What the exercise asks:
Give back the lines of the records exactly, starting at the first and ending at the one with "Ni 0 12.112 15.047".

Collected data entries:
»»
Ni -0.07 20.704 11.053
Sb 1.183 2.33 11.269
Ni 6.146 3.249 11.384
Zn 3.7 3.753 11.377
Te 6.223 5.818 11.378
Mg 3.955 7.52 11.73
Mg 3.678 11.015 11.825
Te 1.308 9.342 12.227
Mg 3.443 14.668 12.165
Mg 3.643 18.044 12.554
Te 5.727 12.834 12.774
Te 1.344 16.278 12.963
Ni 3.813 20.786 13.094
Mg 2.392 0.449 13.296
Sb 6.22 19.692 13.252
Ni 2.361 3.234 13.366
Mg 6.487 10.315 13.536
Sb 4.758 2.3 13.566
Zn -0.191 3.584 13.565
Mg -0.091 6.951 13.716
H 6.27 0.119 14
Te 4.913 8.297 14.404
Te 1.472 4.999 15.005

A (0 1 -1 20) slab (20 Mg, 8 Ni, 8 Sb, 16 Te and 4 Zn atoms), relaxed in RPBE with the first 28 atoms held:
56
Lattice="4.3018 0 0 0 32.4737 0 0 0 23.0108" pbc="T T F"
Te 2.151 28.648 9.56
Zn 2.151 25.508 9.687
Te 2.151 6.288 10.001
Sb 2.151 22.56 10.042
Ni 0 24.143 9.994
Mg 0 30.634 9.989
Mg 2.151 3.25 10.249
Mg 2.151 19.537 10.309
Ni 0 17.979 10.386
Mg 0 8.33 10.497
Te 2.151 0.257 10.551
Sb 2.151 16.518 10.58
Mg 2.151 13.389 10.72
Te 2.151 10.42 11.051
Te 0 25.799 11.96
Zn 0 22.658 12.087
Te 0 3.438 12.401
Sb 0 19.71 12.442
Ni 2.151 21.293 12.394
Mg 2.151 27.784 12.389
Mg 0 0.4 12.649
Mg 0 16.688 12.709
Ni 2.151 15.129 12.786
Mg 2.151 5.481 12.897
Sb 0 13.669 12.981
Te 0 29.881 12.952
Mg 0 10.539 13.12
Te 0 7.57 13.451
Te 0 31.257 6.997
Te 0 8.872 7.516
Sb 0 25.421 7.47
Zn 0 28.456 7.536
Mg 2.151 0.522 7.727
Ni 2.151 26.911 7.747
Mg 0 22.477 7.863
Te 0 3.095 8.063
Mg 0 5.951 8.144
Sb 0 19.414 8.117
Ni 2.151 20.81 8.148
Mg 2.151 10.637 8.214
Te 0 13.067 8.54
Mg 0 15.837 8.774
Zn 2.151 19.89 14.539
Te 2.151 22.851 14.471
Ni 0 18.388 14.624
Mg 0 25.337 14.742
Mg 2.151 30.136 14.798
Te 2.151 0.586 14.888
Sb 2.151 16.963 14.892
Ni 0 12.112 15.047
Mg 2.151 13.783 15.099
Mg 0 3.018 15.214
Mg 2.151 7.751 15.335
Te 2.151 27.187 15.384
Sb 2.151 10.843 15.572
Te 2.151 4.865 15.878

A (0 1 -1 20) slab (20 Mg, 8 Ni, 8 Sb, 16 Te and 4 Zn atoms), relaxed in RPBE with the first 34 atoms held:
56
Lattice="4.3018 0 0 0 32.4737 0 0 0 23.0108" pbc="T T F"
Te 0 31.257 5.747
Sb 0 25.421 6.22
Te 0 8.872 6.266
Zn 0 28.456 6.286
Mg 2.151 0.522 6.477
Ni 2.151 26.911 6.497
Mg 0 22.477 6.613
Te 0 3.095 6.813
Mg 0 5.951 6.894
Sb 0 19.414 6.867
Ni 2.151 20.81 6.898
Mg 2.151 10.637 6.964
Te 0 13.067 7.29
Mg 0 15.837 7.524
Te 2.151 28.648 8.31
Zn 2.151 25.508 8.437
Ni 0 24.143 8.744
Mg 0 30.634 8.739
Te 2.151 6.288 8.751
Sb 2.151 22.56 8.792
Mg 2.151 3.25 8.999
Ni 0 17.979 9.136
Mg 2.151 19.537 9.059
Mg 0 8.33 9.247
Te 2.151 0.257 9.301
Sb 2.151 16.518 9.33
Mg 2.151 13.389 9.47
Te 2.151 10.42 9.801
Te 0 25.799 10.71
Zn 0 22.658 10.837
Ni 2.151 21.293 11.144
Mg 2.151 27.784 11.139
Te 0 3.438 11.151
Sb 0 19.71 11.192
Mg 0 16.648 11.491
Mg 0 0.471 11.575
Ni 2.151 15.086 11.619
Te 0 29.938 11.643
Mg 2.151 5.276 11.873
Mg 0 10.435 11.87
Sb 0 13.638 11.87
Te 0 7.489 12.145
Te 2.151 22.863 13.22
Zn 2.151 19.873 13.28
Ni 0 18.381 13.376
Mg 0 25.317 13.482
Mg 2.151 30.109 13.508
Te 2.151 0.586 13.736
Sb 2.151 16.951 13.667
Ni 0 12.013 13.834
Mg 2.151 13.702 13.932
Mg 0 3.01 14.012
Mg 2.151 7.751 14.036
Te 2.151 27.197 14.12
Sb 2.151 10.754 14.347
Te 2.151 4.834 14.755

A (0 1 -1 20) slab (20 Mg, 8 Ni, 8 Sb, 16 Te and 4 Zn atoms), relaxed in RPBE with the first 30 atoms held:
56
Lattice="4.3018 0 0 0 32.4737 0 0 0 23.0108" pbc="T T F"
Te 2.151 4.865 5.883
Sb 2.151 10.843 6.188
Mg 2.151 7.751 6.426
Te 2.151 27.187 6.377
Mg 0 3.018 6.547
Ni 0 12.112 6.714
Mg 2.151 13.783 6.662
Te 2.151 0.586 6.873
Sb 2.151 16.963 6.869
Mg 0 25.337 7.019
Mg 2.151 30.136 6.963
Ni 0 18.388 7.136
Zn 2.151 19.89 7.222
Te 2.151 22.851 7.29
Te 0 7.57 8.31
Mg 0 10.539 8.641
Sb 0 13.669 8.78
Te 0 29.881 8.809
Mg 2.151 5.481 8.863
Ni 2.151 15.129 8.974
Mg 0 0.4 9.112
Mg 0 16.688 9.052
Sb 0 19.71 9.318
Te 0 3.438 9.36
Ni 2.151 21.293 9.367
Mg 2.151 27.784 9.371
Zn 0 22.658 9.674
Te 0 25.799 9.801
Te 2.151 10.42 10.71
Mg 2.151 13.389 11.041
Te 2.151 0.333 11.217
Sb 2.151 16.515 11.216
Mg 0 8.509 11.428
Mg 2.151 19.521 11.439
Ni 0 17.993 11.501
Mg 2.151 3.247 11.656
Te 2.151 6.344 11.685
Sb 2.151 22.563 11.767
Ni 0 24.153 11.751
Zn 2.151 25.435 12.054
Te 2.151 28.795 12.148
Mg 0 30.926 12.052
Mg 0 15.81 13.007
Te 0 13.044 13.261
Mg 0 6.017 13.549
Mg 2.151 10.718 13.574
Ni 2.151 20.82 13.634
Sb 0 19.45 13.679
Te 0 3.164 13.79
Mg 0 22.517 13.921
Ni 2.151 26.979 13.901
Mg 2.151 0.623 14.095
Zn 0 28.477 14.079
Sb 0 25.482 14.245
Te 0 8.926 14.32
Te 0 31.374 14.9

A (0 1 -1 20) slab with H added as an adsorbate (1 H, 40 Mg, 16 Ni, 16 Sb, 32 Te and 8 Zn atoms), relaxed in RPBE with the first 60 atoms held:
113
Lattice="8.6037 0 0 0 32.4737 0 0 0 23.0108" pbc="T T F"
Te 2.151 4.865 5.883
Te 6.453 4.865 5.883
Sb 2.151 10.843 6.188
Sb 6.453 10.843 6.188
Mg 2.151 7.751 6.426
Mg 6.453 7.751 6.426
Te 2.151 27.187 6.377
Te 6.453 27.187 6.377
Mg 0 3.018 6.547
Mg 4.302 3.018 6.547
Ni 0 12.112 6.714
Ni 4.302 12.112 6.714
Mg 2.151 13.783 6.662
Mg 6.453 13.783 6.662
Te 2.151 0.586 6.873
Te 6.453 0.586 6.873
Sb 2.151 16.963 6.869
Sb 6.453 16.963 6.869
Mg 0 25.337 7.019
Mg 4.302 25.337 7.019
Mg 2.151 30.136 6.963
Mg 6.453 30.136 6.963
Ni 0 18.388 7.136
Ni 4.302 18.388 7.136
Zn 2.151 19.89 7.222
Zn 6.453 19.89 7.222
Te 2.151 22.851 7.29
Te 6.453 22.851 7.29
Te 0 7.57 8.31
Te 4.302 7.57 8.31
Mg 0 10.539 8.641
Mg 4.302 10.539 8.641
Sb 0 13.669 8.78
Sb 4.302 13.669 8.78
Te 0 29.881 8.809
Te 4.302 29.881 8.809
Mg 2.151 5.481 8.863
Mg 6.453 5.481 8.863
Ni 2.151 15.129 8.974
Ni 6.453 15.129 8.974
Mg 0 0.4 9.112
Mg 4.302 0.4 9.112
Mg 0 16.688 9.052
Mg 4.302 16.688 9.052
Sb 0 19.71 9.318
Sb 4.302 19.71 9.318
Te 0 3.438 9.36
Te 4.302 3.438 9.36
Ni 2.151 21.293 9.367
Ni 6.453 21.293 9.367
Mg 2.151 27.784 9.371
Mg 6.453 27.784 9.371
Zn 0 22.658 9.674
Zn 4.302 22.658 9.674
Te 0 25.799 9.801
Te 4.302 25.799 9.801
Te 2.151 10.42 10.71
Te 6.453 10.42 10.71
Mg 2.151 13.389 11.041
Mg 6.453 13.389 11.041
Te 2.151 0.344 11.215
Te 6.453 0.347 11.215
Sb 2.151 16.531 11.212
Sb 6.453 16.518 11.211
Mg 0 8.51 11.43
Mg 4.302 8.51 11.43
Mg 6.453 19.524 11.448
Ni 0.003 17.997 11.482
Ni 4.299 17.997 11.482
Mg 2.151 19.553 11.497
Mg 2.151 3.257 11.659
Mg 6.453 3.257 11.66
Te 2.151 6.348 11.686
Te 6.453 6.348 11.687
Sb 2.151 22.562 11.683
Sb 6.453 22.568 11.792
Ni 0.009 24.149 11.763
Ni 4.293 24.149 11.763
Mg 0.001 30.941 12.042
Mg 4.301 30.941 12.042
Zn 2.151 25.417 12.113
Zn 6.453 25.441 12.071
Te 2.151 28.816 12.138
Te 6.453 28.834 12.13
Mg 0.003 15.829 13.01
Mg 4.299 15.829 13.01
Te 0.001 13.058 13.259
Te 4.301 13.058 13.259
Mg 0 6.023 13.552
Mg 4.301 6.023 13.552
Mg 2.151 10.723 13.573
Mg 6.453 10.723 13.572
Sb 0.019 19.491 13.626
Sb 4.283 19.491 13.626
Ni 6.453 20.842 13.643
Te 0 3.17 13.793
Te 4.301 3.17 13.793
Ni 2.151 20.96 13.763
Ni 2.151 27.011 13.905
Ni 6.453 27.029 13.888
Mg 0.094 22.555 14.003
Mg 4.208 22.555 14.003
Mg 2.151 0.63 14.095
Mg 6.453 0.627 14.093
Zn 0 28.513 14.069
Zn 4.302 28.513 14.069
Sb 4.322 25.535 14.228
Sb 8.583 25.535 14.228
Te 0 8.933 14.321
Te 4.302 8.933 14.321
H 2.151 22.218 14.728
Te 0.001 31.381 14.898
Te 4.301 31.381 14.898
««
Problem solution:
Ni -0.07 20.704 11.053
Sb 1.183 2.33 11.269
Ni 6.146 3.249 11.384
Zn 3.7 3.753 11.377
Te 6.223 5.818 11.378
Mg 3.955 7.52 11.73
Mg 3.678 11.015 11.825
Te 1.308 9.342 12.227
Mg 3.443 14.668 12.165
Mg 3.643 18.044 12.554
Te 5.727 12.834 12.774
Te 1.344 16.278 12.963
Ni 3.813 20.786 13.094
Mg 2.392 0.449 13.296
Sb 6.22 19.692 13.252
Ni 2.361 3.234 13.366
Mg 6.487 10.315 13.536
Sb 4.758 2.3 13.566
Zn -0.191 3.584 13.565
Mg -0.091 6.951 13.716
H 6.27 0.119 14
Te 4.913 8.297 14.404
Te 1.472 4.999 15.005

A (0 1 -1 20) slab (20 Mg, 8 Ni, 8 Sb, 16 Te and 4 Zn atoms), relaxed in RPBE with the first 28 atoms held:
56
Lattice="4.3018 0 0 0 32.4737 0 0 0 23.0108" pbc="T T F"
Te 2.151 28.648 9.56
Zn 2.151 25.508 9.687
Te 2.151 6.288 10.001
Sb 2.151 22.56 10.042
Ni 0 24.143 9.994
Mg 0 30.634 9.989
Mg 2.151 3.25 10.249
Mg 2.151 19.537 10.309
Ni 0 17.979 10.386
Mg 0 8.33 10.497
Te 2.151 0.257 10.551
Sb 2.151 16.518 10.58
Mg 2.151 13.389 10.72
Te 2.151 10.42 11.051
Te 0 25.799 11.96
Zn 0 22.658 12.087
Te 0 3.438 12.401
Sb 0 19.71 12.442
Ni 2.151 21.293 12.394
Mg 2.151 27.784 12.389
Mg 0 0.4 12.649
Mg 0 16.688 12.709
Ni 2.151 15.129 12.786
Mg 2.151 5.481 12.897
Sb 0 13.669 12.981
Te 0 29.881 12.952
Mg 0 10.539 13.12
Te 0 7.57 13.451
Te 0 31.257 6.997
Te 0 8.872 7.516
Sb 0 25.421 7.47
Zn 0 28.456 7.536
Mg 2.151 0.522 7.727
Ni 2.151 26.911 7.747
Mg 0 22.477 7.863
Te 0 3.095 8.063
Mg 0 5.951 8.144
Sb 0 19.414 8.117
Ni 2.151 20.81 8.148
Mg 2.151 10.637 8.214
Te 0 13.067 8.54
Mg 0 15.837 8.774
Zn 2.151 19.89 14.539
Te 2.151 22.851 14.471
Ni 0 18.388 14.624
Mg 0 25.337 14.742
Mg 2.151 30.136 14.798
Te 2.151 0.586 14.888
Sb 2.151 16.963 14.892
Ni 0 12.112 15.047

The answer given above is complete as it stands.